What you have to do:
Only the lines from the top of the data through the line with "0 K 8.65 eV" should be repeated, each exactly as written.

[Saved data entries]

Task: estimate the B2GP-PLYP-D3(BJ)//ωB97X-D3(BJ) result for the gas-phase dissociative ionization e⁻ + GeOBr2 → GeBr2⁺ + O + 2 e⁻ (remark: not checked against measurements).
Answer: minimum energy thermochemically required for the reaction at 0 K 13.01 eV

Q: What does ωB97M-V//ωB97X-D3(BJ) give for the gas-phase dissociative electron attachment e⁻ + CrO → Cr⁻ + O (remark: not checked against measurements)?
A: The minimum energy thermochemically required for the reaction at 0 K is 3.65 eV.

Q: What does B2GP-PLYP-D3(BJ)//ωB97X-D3(BJ) give for the gas-phase ion-pair formation e⁻ + SiMe3(NC4H8) → SiMe3⁻ + NC4H8⁺ (rearranged) + e⁻ (ligand: pyrrolidino) (remark: not checked against measurements)?
A: The minimum energy thermochemically required for the reaction at 0 K is 8.45 eV.

Task: estimate the ωB97M-V//ωB97X-D3(BJ) result for loss of neutral CF₃ on electron ionization of gas-phase Sb(CF₃) to leave Sb⁺ and 2 free electrons (remark: not checked against measurements; an atom's spin-orbit lowering may be too small).
Answer: minimum energy thermochemically required for the reaction at 0 K 10.71 eV

Task: estimate the B2GP-PLYP-D3(BJ)//ωB97X-D3(BJ) result for gas-phase dissociative attachment (e + PtBr(CO) → CO + PtBr⁻) (remark: not checked against measurements; includes a large, rough spin-orbit shift).
Answer: minimum energy thermochemically required for the reaction at 0 K 0.32 eV

Q: What does B2GP-PLYP-D3(BJ)//ωB97X-D3(BJ) give for the gas-phase dissociative electron attachment e⁻ + GeMe3(SiMe3) → GeMe2(SiMe3)⁻ + CH3 (remark: not checked against measurements)?
A: The minimum energy thermochemically required for the reaction at 0 K is 1.93 eV.

Task: estimate the ωB97M-V//ωB97X-D3(BJ) result for the electron-induced dipolar dissociation of gaseous ScCl₂Br into Cl⁻ and ScClBr⁺ (remark: not checked against measurements).
Answer: minimum energy thermochemically required for the reaction at 0 K 8.65 eV

Task: estimate the r²SCAN-D4//ωB97X-D3(BJ) result for the gas-phase dissociative ionization e⁻ + SiEtCl3 → SiEtCl2⁺ + Cl + 2 e⁻ (remark: not checked against measurements).
Answer: minimum energy thermochemically required for the reaction at 0 K 11.92 eV

Task: estimate the r²SCAN-D4//ωB97X-D3(BJ) result for the gas-phase dissociative ionization e⁻ + MoO2Cl(OMe) → MoO2(OMe)⁺ + Cl + 2 e⁻ (remark: not checked against measurements).
Answer: minimum energy thermochemically required for the reaction at 0 K 12.93 eV

Task: estimate the ωB97M-V//ωB97X-D3(BJ) result for the gas-phase dissociative ionization e⁻ + NEtMe → C2H5 + NMe⁺ (rearranged) + 2 e⁻ (parent molecule: ethylmethylaminyl radical) (remark: not checked against measurements).
Answer: minimum energy thermochemically required for the reaction at 0 K 10.66 eV

Q: What does ωB97M-V//ωB97X-D3(BJ) give for the gas-phase dissociative electron attachment e⁻ + SiMe3(SH) → SiMe2(SH)⁻ + CH3 (remark: not checked against measurements)?
A: The minimum energy thermochemically required for the reaction at 0 K is 2.47 eV.

Task: estimate the CCSD(T)//ωB97X-D3(BJ) result for the gas-phase dissociative ionization e⁻ + PCl4 → PCl3 + Cl⁺ + 2 e⁻ (remark: not checked against measurements).
Answer: minimum energy thermochemically required for the reaction at 0 K 13.73 eV

Task: estimate the ωB97M-V//ωB97X-D3(BJ) result for the gas-phase ion-pair formation e⁻ + GeMe3(CF3) → GeMe3⁺ + CF3⁻ + e⁻ (remark: not checked against measurements).
Answer: minimum energy thermochemically required for the reaction at 0 K 8.01 eV

Q: What does PBE0-D3(BJ)//ωB97X-D3(BJ) give for the gas-phase ion-pair formation e⁻ + Cu(dmap) → Cu⁻ + dmap⁺ (rearranged) + e⁻ (dmap: 1-dimethylamino-2-propoxo) (remark: not checked against measurements)?
A: The minimum energy thermochemically required for the reaction at 0 K is 6.65 eV.

Q: What does ωB97M-V//ωB97X-D3(BJ) give for the gas-phase ion-pair formation e⁻ + SiMe3(OAc) → SiMe3⁺ + OAc⁻ + e⁻ (remark: not checked against measurements)?
A: The minimum energy thermochemically required for the reaction at 0 K is 8.23 eV.

Q: What does ωB97M-V//ωB97X-D3(BJ) give for e + AsOI → I + AsO+ + 2e (dissociative ionization, gas phase) (remark: not checked against measurements)?
A: The minimum energy thermochemically required for the reaction at 0 K is 10.38 eV.

Q: What does B2GP-PLYP-D3(BJ)//ωB97X-D3(BJ) give for the gas-phase ion-pair formation e⁻ + TaF5(py) → TaF4(py)⁺ + F⁻ + e⁻ (py: pyridine) (remark: not checked against measurements)?
A: The minimum energy thermochemically required for the reaction at 0 K is 8.94 eV.

Q: What does B2GP-PLYP-D3(BJ)//ωB97X-D3(BJ) give for ion-pair production in the gas phase (e + Ge(SiH₃)₄ → SiH₃⁺ + Ge(SiH₃)₃⁻ + e) (remark: not checked against measurements)?
A: The minimum energy thermochemically required for the reaction at 0 K is 8.57 eV.

Q: What does PBE0-D3(BJ)//ωB97X-D3(BJ) give for the gas-phase ion-pair formation e⁻ + BMe2(NCO) → BMe(NCO)⁺ + CH3⁻ + e⁻ (remark: not checked against measurements)?
A: The minimum energy thermochemically required for the reaction at 0 K is 10.64 eV.

Q: What does PBE0-D3(BJ)//ωB97X-D3(BJ) give for the gas-phase dissociative ionization e⁻ + PCl5 → PCl4 + Cl⁺ + 2 e⁻ (remark: not checked against measurements)?
A: The minimum energy thermochemically required for the reaction at 0 K is 15.26 eV.

Task: estimate the ωB97M-V//ωB97X-D3(BJ) result for the gas-phase ion-pair process e⁻ + SiH₂(OH) → SiH₂⁺ + OH⁻ + e⁻ (remark: not checked against measurements).
Answer: minimum energy thermochemically required for the reaction at 0 K 11.46 eV

Task: estimate the B2GP-PLYP-D3(BJ)//ωB97X-D3(BJ) result for the gas-phase dissociative ionization e⁻ + WO2(OMe)2 → WO2(OMe)⁺ + OCH3 + 2 e⁻ (remark: not checked against measurements).
Answer: minimum energy thermochemically required for the reaction at 0 K 13.24 eV

Task: estimate the ωB97M-V//ωB97X-D3(BJ) result for the reaction SCl₂(g) + e⁻ → SCl⁻(g) + Cl(g) (remark: not checked against measurements).
Answer: minimum energy thermochemically required for the reaction at 0 K 0.15 eV

Q: What does r²SCAN-D4//ωB97X-D3(BJ) give for the gas-phase EI fragmentation pathway SiClI₃ + e⁻ → SiI₃ + Cl⁺ + 2e⁻ (remark: not checked against measurements)?
A: The minimum energy thermochemically required for the reaction at 0 K is 17.17 eV.

Task: estimate the r²SCAN-D4//ωB97X-D3(BJ) result for the gas-phase dissociative ionization e⁻ + PhCOOH → Ph⁺ + HOCO + 2 e⁻ (parent molecule: benzoic acid).
Answer: minimum energy thermochemically required for the reaction at 0 K 12.59 eV

Q: What does ωB97M-V//ωB97X-D3(BJ) give for gas-phase dissociative attachment (e + Ni(OAc)₂ → OAc + Ni(OAc)⁻) (remark: not checked against measurements; a ground state's spin is unsure)?
A: The minimum energy thermochemically required for the reaction at 0 K is 3.52 eV.

Q: What does PBE0-D3(BJ)//ωB97X-D3(BJ) give for the gas-phase dissociative ionization e⁻ + GeHMe3 → GeHMe2 + CH3⁺ + 2 e⁻ (remark: not checked against measurements)?
A: The minimum energy thermochemically required for the reaction at 0 K is 13.30 eV.

Task: estimate the ωB97M-V//ωB97X-D3(BJ) result for the gas-phase dissociative ionization e⁻ + PdO(OH) → Pd(OH)⁺ + O + 2 e⁻ (remark: not checked against measurements; unsure, as CCSD(T) disagrees).
Answer: minimum energy thermochemically required for the reaction at 0 K 11.45 eV

Task: estimate the B2GP-PLYP-D3(BJ)//ωB97X-D3(BJ) result for the gas-phase dissociative electron attachment e⁻ + Hf(NMe2)3(NEtMe) → Hf(NMe2)3 + NEtMe⁻ (remark: not checked against measurements).
Answer: minimum energy thermochemically required for the reaction at 0 K 3.64 eV

Task: estimate the r²SCAN-D4//ωB97X-D3(BJ) result for the gas-phase dissociative ionization e⁻ + BiMe2 → BiMe⁺ + CH3 + 2 e⁻ (remark: not checked against measurements).
Answer: minimum energy thermochemically required for the reaction at 0 K 9.21 eV

Q: What does B2GP-PLYP-D3(BJ)//ωB97X-D3(BJ) give for the gas-phase dissociative ionization e⁻ + Ru(allyl)Br(CO)2 → Ru(allyl)(CO)2⁺ + Br + 2 e⁻ (remark: not checked against measurements)?
A: The minimum energy thermochemically required for the reaction at 0 K is 9.95 eV.

Q: What does r²SCAN-D4//ωB97X-D3(BJ) give for the gas-phase dissociative ionization e⁻ + SeH(NMe2) → Se(NMe2) + H⁺ + 2 e⁻ (remark: not checked against measurements)?
A: The minimum energy thermochemically required for the reaction at 0 K is 16.22 eV.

Answer box:
Task: estimate the B2GP-PLYP-D3(BJ)//ωB97X-D3(BJ) result for the gas-phase dissociative ionization e⁻ + GeOBr2 → GeBr2⁺ + O + 2 e⁻ (remark: not checked against measurements).
Answer: minimum energy thermochemically required for the reaction at 0 K 13.01 eV

Q: What does ωB97M-V//ωB97X-D3(BJ) give for the gas-phase dissociative electron attachment e⁻ + CrO → Cr⁻ + O (remark: not checked against measurements)?
A: The minimum energy thermochemically required for the reaction at 0 K is 3.65 eV.

Q: What does B2GP-PLYP-D3(BJ)//ωB97X-D3(BJ) give for the gas-phase ion-pair formation e⁻ + SiMe3(NC4H8) → SiMe3⁻ + NC4H8⁺ (rearranged) + e⁻ (ligand: pyrrolidino) (remark: not checked against measurements)?
A: The minimum energy thermochemically required for the reaction at 0 K is 8.45 eV.

Task: estimate the ωB97M-V//ωB97X-D3(BJ) result for loss of neutral CF₃ on electron ionization of gas-phase Sb(CF₃) to leave Sb⁺ and 2 free electrons (remark: not checked against measurements; an atom's spin-orbit lowering may be too small).
Answer: minimum energy thermochemically required for the reaction at 0 K 10.71 eV

Task: estimate the B2GP-PLYP-D3(BJ)//ωB97X-D3(BJ) result for gas-phase dissociative attachment (e + PtBr(CO) → CO + PtBr⁻) (remark: not checked against measurements; includes a large, rough spin-orbit shift).
Answer: minimum energy thermochemically required for the reaction at 0 K 0.32 eV

Q: What does B2GP-PLYP-D3(BJ)//ωB97X-D3(BJ) give for the gas-phase dissociative electron attachment e⁻ + GeMe3(SiMe3) → GeMe2(SiMe3)⁻ + CH3 (remark: not checked against measurements)?
A: The minimum energy thermochemically required for the reaction at 0 K is 1.93 eV.

Task: estimate the ωB97M-V//ωB97X-D3(BJ) result for the electron-induced dipolar dissociation of gaseous ScCl₂Br into Cl⁻ and ScClBr⁺ (remark: not checked against measurements).
Answer: minimum energy thermochemically required for the reaction at 0 K 8.65 eV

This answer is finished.